● About this task: Find the line holding "non-crystalline In–Ga–Zn oxide with [In]:[Ga]:[Zn] = 10:1:1" in the entries below. Give it again exactly, along with every line after it up to and including the line holding "amorphous In$_2$O$_3$ &".

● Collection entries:
Formula & Case & Theory & Remark & Result \\
\hline
non-crystalline InGaZnO$_4$ formed by cooling at 270 kelvin per picosecond & In atom (bonded to 5 O at 2.05 to 2.24 Å), defect-free, quenched sample 1 & HSE06 on r2SCAN geometries & such values missed their lab check, which had only other elements; a learned potential made the glass & quadrupole coupling C_Q of ¹¹⁵In 372 MHz \\
amorphous In-Ga-Zn oxide (In:Ga:Zn = 4:1:1) & In atom (bonded to 6 O; 2.93 Å from the defect) at interstitial H (charge +1; as a hydroxyl; nearest metals Zn at 2.3 Å, In at 2.6 Å, Ga at 2.7 Å, In at 2.7 Å and In at 2.9 Å) & r2SCAN & such values missed their lab check, which had only other elements; a learned potential made the glass; includes a lasting rearrangement of the glass & quadrupole coupling C_Q of ¹¹⁵In -232 MHz; field-gradient asymmetry η 0.84 \\
non-crystalline In–Ga–Zn oxide with [In]:[Ga]:[Zn] = 10:1:1 & In atom (bonded to 6 O; 2.76 Å from the defect) at interstitial H (charge -1; as H on metal; nearest metals In at 1.8 Å, In at 2.1 Å, In at 2.8 Å, In at 2.8 Å and In at 2.8 Å) & r2SCAN & such values missed their lab check, which had only other elements; a learned potential made the glass; usually not the lowest form at this charge & quadrupole coupling C_Q of ¹¹⁵In 165 MHz; field-gradient asymmetry η 0.88 \\
amorphous In$_2$O$_3$ & In atom (neighbours O at 2.13, 2.13, 2.13, 2.15 and 2.21 Å; nearest metal In at 3.16 Å; 2.47 Å from the defect) at an O vacancy (charge +2; the missing O was bonded to 3 In; nearest metals In at 2.5 Å, In at 2.9 Å, In at 3.2 Å, In at 3.6 Å and In at 3.8 Å) & r2SCAN & such values missed their lab check, which had only other elements; a learned potential made the glass; includes a lasting rearrangement of the glass & quadrupole coupling C_Q of ¹¹⁵In 281 MHz; field-gradient asymmetry η 0.35 \\
amorphous indium-gallium oxide (1:2 In:Ga) & In atom (with a share of the trapped electrons; neighbours O at 2.11, 2.14, 2.14 and 2.60 Å; nearest metal In at 2.75 Å; 3.91 Å from the defect) at an O vacancy holding one H (charge -1; as H on metal; the missing O was bonded to 4 Ga; nearest metals Ga at 1.7 Å, Ga at 2.0 Å, Ga at 2.2 Å, Ga at 2.2 Å and Ga at 3.3 Å) & r2SCAN & such values missed their lab check, which had only other elements; a learned potential made the glass; it may ionize in a larger cell; metals trap two of the electrons, and in HSE06 such forms are almost never as stable as charge +1 & quadrupole coupling C_Q of ¹¹⁵In -207 MHz; field-gradient asymmetry η 0.71 \\
non-crystalline In–Ga–Zn oxide with [In]:[Ga]:[Zn] = 5:1:3 & In atom (bonded to 5 O; 3.51 Å from the defect) at interstitial H (charge +1; as a hydroxyl; nearest metals Zn at 2.4 Å, In at 2.6 Å, Ga at 2.6 Å, In at 2.8 Å and In at 3.1 Å) & HSE06 on r2SCAN geometries & such values missed their lab check, which had only other elements; a learned potential made the glass & quadrupole coupling C_Q of ¹¹⁵In -176 MHz \\
non-crystalline In–Ga–Zn oxide with [In]:[Ga]:[Zn] = 2:2:1 & In atom (bonded to 6 O; 3.49 Å from the defect) at interstitial H (charge +1; as a hydroxyl; nearest metals Zn at 2.4 Å, In at 2.6 Å, In at 2.7 Å, Zn at 2.8 Å and Ga at 2.9 Å) & r2SCAN & such values missed their lab check, which had only other elements; a learned potential made the glass & quadrupole coupling C_Q of ¹¹⁵In -165 MHz; field-gradient asymmetry η 0.78 \\
amorphous In-Ga-Zn oxide (In:Ga:Zn = 2:1:3) & In atom (bonded to 5 O; 2.66 Å from the defect) at interstitial H (charge -1; as a hydroxyl; nearest metals Zn at 2.5 Å, Zn at 2.5 Å, Zn at 2.6 Å, In at 2.7 Å and In at 2.7 Å) & LAK on r2SCAN geometries & such values missed their lab check, which had only other elements; a learned potential made the glass; metals trap two of the electrons, and in HSE06 such forms are almost never as stable as charge +1; includes a lasting rearrangement of the glass & quadrupole coupling C_Q of ¹¹⁵In -309 MHz \\
amorphous indium-zinc oxide (1:3 In:Zn) & In atom (bonded to 5 O and 1 H; to 6 O without the defect; 1.85 Å from the defect) at an O vacancy holding two H (charge +2; as one H on metal and a hydroxyl; the missing O was bonded to 3 In and 1 Zn; nearest metals Zn at 2.1 Å, In at 2.1 Å, In at 2.2 Å, In at 2.7 Å and Zn at 2.8 Å) & HSE06 on r2SCAN geometries & such values missed their lab check, which had only other elements; a learned potential made the glass & quadrupole coupling C_Q of ¹¹⁵In -241 MHz \\
non-crystalline In–Ga–Zn oxide with [In]:[Ga]:[Zn] = 5:1:6 & In atom (bonded to 5 O; 3.66 Å from the defect) at an O vacancy (charge +2; the missing O was bonded to 2 In and 2 Zn; nearest metals In at 2.5 Å, Zn at 2.6 Å, Zn at 2.6 Å, Zn at 2.6 Å and In at 2.7 Å) & r2SCAN & such values missed their lab check, which had only other elements; a learned potential made the glass & quadrupole coupling C_Q of ¹¹⁵In 150 MHz; field-gradient asymmetry η 0.42 \\
amorphous indium-zinc oxide (5:1 In:Zn) & In atom (bonded to 6 O at 2.11 to 2.29 Å), defect-free, quenched sample 2 & r2SCAN with semicore states & such values missed their lab check, which had only other elements; a learned potential made the glass & quadrupole coupling C_Q of ¹¹⁵In -143 MHz \\
amorphous indium-gallium oxide (3:1 In:Ga) & In atom (bonded to 5 O; 3.94 Å from the defect) at an O vacancy (charge 0; the missing O was bonded to 3 In and 1 Ga; nearest metals Ga at 1.6 Å, In at 1.9 Å, In at 2.4 Å, In at 2.5 Å and In at 3.7 Å) & LAK on r2SCAN geometries & such values missed their lab check, which had only other elements; a learned potential made the glass & quadrupole coupling C_Q of ¹¹⁵In 337 MHz \\
amorphous indium-zinc oxide (2:1 In:Zn) & In atom (bonded to 5 O; 2.84 Å from the defect) at an O vacancy holding one H (charge +1; as H on metal; the missing O was bonded to 3 In; nearest metals In at 2.0 Å, In at 2.1 Å, In at 2.8 Å, In at 3.3 Å and In at 3.7 Å) & r2SCAN & such values missed their lab check, which had only other elements; a learned potential made the glass & quadrupole coupling C_Q of ¹¹⁵In 307 MHz; field-gradient asymmetry η 0.23 \\
amorphous In-Ga-Zn oxide (In:Ga:Zn = 3:1:1) & In atom (bonded to 4 O and 1 H; to 5 O without the defect; 1.97 Å from the defect) at an O vacancy holding one H (charge +1; as H on metal; the missing O was bonded to 2 In and 2 Zn; nearest metals Zn at 1.8 Å, In at 2.2 Å, Zn at 2.6 Å, In at 3.1 Å and Ga at 3.1 Å) & LAK on r2SCAN geometries & such values missed their lab check, which had only other elements; a learned potential made the glass & quadrupole coupling C_Q of ¹¹⁵In 371 MHz \\
non-crystalline In–Ga–Zn oxide with [In]:[Ga]:[Zn] = 4:2:3 & In atom (bonded to 5 O; 3.75 Å from the defect) at an O vacancy (charge 0; the missing O was bonded to 2 In and 2 Ga; nearest metals Ga at 1.5 Å, Ga at 1.9 Å, In at 2.4 Å, In at 2.5 Å and Zn at 3.5 Å) & HSE06 on r2SCAN geometries & such values missed their lab check, which had only other elements; a learned potential made the glass; it may ionize in a larger cell & quadrupole coupling C_Q of ¹¹⁵In -175 MHz \\
amorphous In-Ga oxide (In:Ga = 2:1) & In atom (bonded to 6 O at 2.10 to 2.43 Å) (the higher in coupling of 2 such), defect-free, quenched sample 1 & r2SCAN & such values missed their lab check, which had only other elements; a learned potential made the glass & quadrupole coupling C_Q of ¹¹⁵In -169 MHz; field-gradient asymmetry η 0.68 \\
non-crystalline In–Ga–Zn oxide with [In]:[Ga]:[Zn] = 1:2:1 & In atom (bonded to 6 O at 2.05 to 2.49 Å), defect-free, quenched sample 4 & LAK on r2SCAN geometries & such values missed their lab check, which had only other elements; a learned potential made the glass & quadrupole coupling C_Q of ¹¹⁵In 202 MHz \\
non-crystalline In–Ga–Zn oxide with [In]:[Ga]:[Zn] = 1:1:2 & In atom (bonded to 6 O; 3.78 Å from the defect) at interstitial H (charge +1; as a hydroxyl; nearest metals Zn at 2.3 Å, In at 2.6 Å, In at 2.8 Å, Ga at 2.8 Å and Zn at 3.3 Å) & r2SCAN & such values missed their lab check, which had only other elements; a learned potential made the glass & quadrupole coupling C_Q of ¹¹⁵In 211 MHz; field-gradient asymmetry η 0.67 \\
amorphous In-Zn oxide (In:Zn = 1:2) & In atom (bonded to 6 O; 3.54 Å from the defect) at an O vacancy holding two H (charge +2; as one H on metal and a hydroxyl; the missing O was bonded to 2 In and 2 Zn; nearest metals Zn at 2.0 Å, In at 2.1 Å, In at 2.6 Å, Zn at 3.0 Å and Zn at 3.0 Å) & r2SCAN & such values missed their lab check, which had only other elements; a learned potential made the glass & quadrupole coupling C_Q of ¹¹⁵In 110 MHz; field-gradient asymmetry η 0.31 \\
non-crystalline In–Ga–Zn oxide with [In]:[Ga]:[Zn] = 3:2:1 & In atom (bonded to 6 O at 2.13 to 2.29 Å), defect-free, quenched sample 2 & LAK on r2SCAN geometries & such values missed their lab check, which had only other elements; a learned potential made the glass & quadrupole coupling C_Q of ¹¹⁵In 139 MHz \\
amorphous In-Ga oxide (In:Ga = 1:1) & In atom (bonded to 6 O at 2.17 to 2.24 Å), defect-free, quenched sample 3 & LAK on r2SCAN geometries & such values missed their lab check, which had only other elements; a learned potential made the glass; the sign means little, as η is near 1 & quadrupole coupling C_Q of ¹¹⁵In -141 MHz \\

● Your response:
non-crystalline In–Ga–Zn oxide with [In]:[Ga]:[Zn] = 10:1:1 & In atom (bonded to 6 O; 2.76 Å from the defect) at interstitial H (charge -1; as H on metal; nearest metals In at 1.8 Å, In at 2.1 Å, In at 2.8 Å, In at 2.8 Å and In at 2.8 Å) & r2SCAN & such values missed their lab check, which had only other elements; a learned potential made the glass; usually not the lowest form at this charge & quadrupole coupling C_Q of ¹¹⁵In 165 MHz; field-gradient asymmetry η 0.88 \\
amorphous In$_2$O$_3$ & In atom (neighbours O at 2.13, 2.13, 2.13, 2.15 and 2.21 Å; nearest metal In at 3.16 Å; 2.47 Å from the defect) at an O vacancy (charge +2; the missing O was bonded to 3 In; nearest metals In at 2.5 Å, In at 2.9 Å, In at 3.2 Å, In at 3.6 Å and In at 3.8 Å) & r2SCAN & such values missed their lab check, which had only other elements; a learned potential made the glass; includes a lasting rearrangement of the glass & quadrupole coupling C_Q of ¹¹⁵In 281 MHz; field-gradient asymmetry η 0.35 \\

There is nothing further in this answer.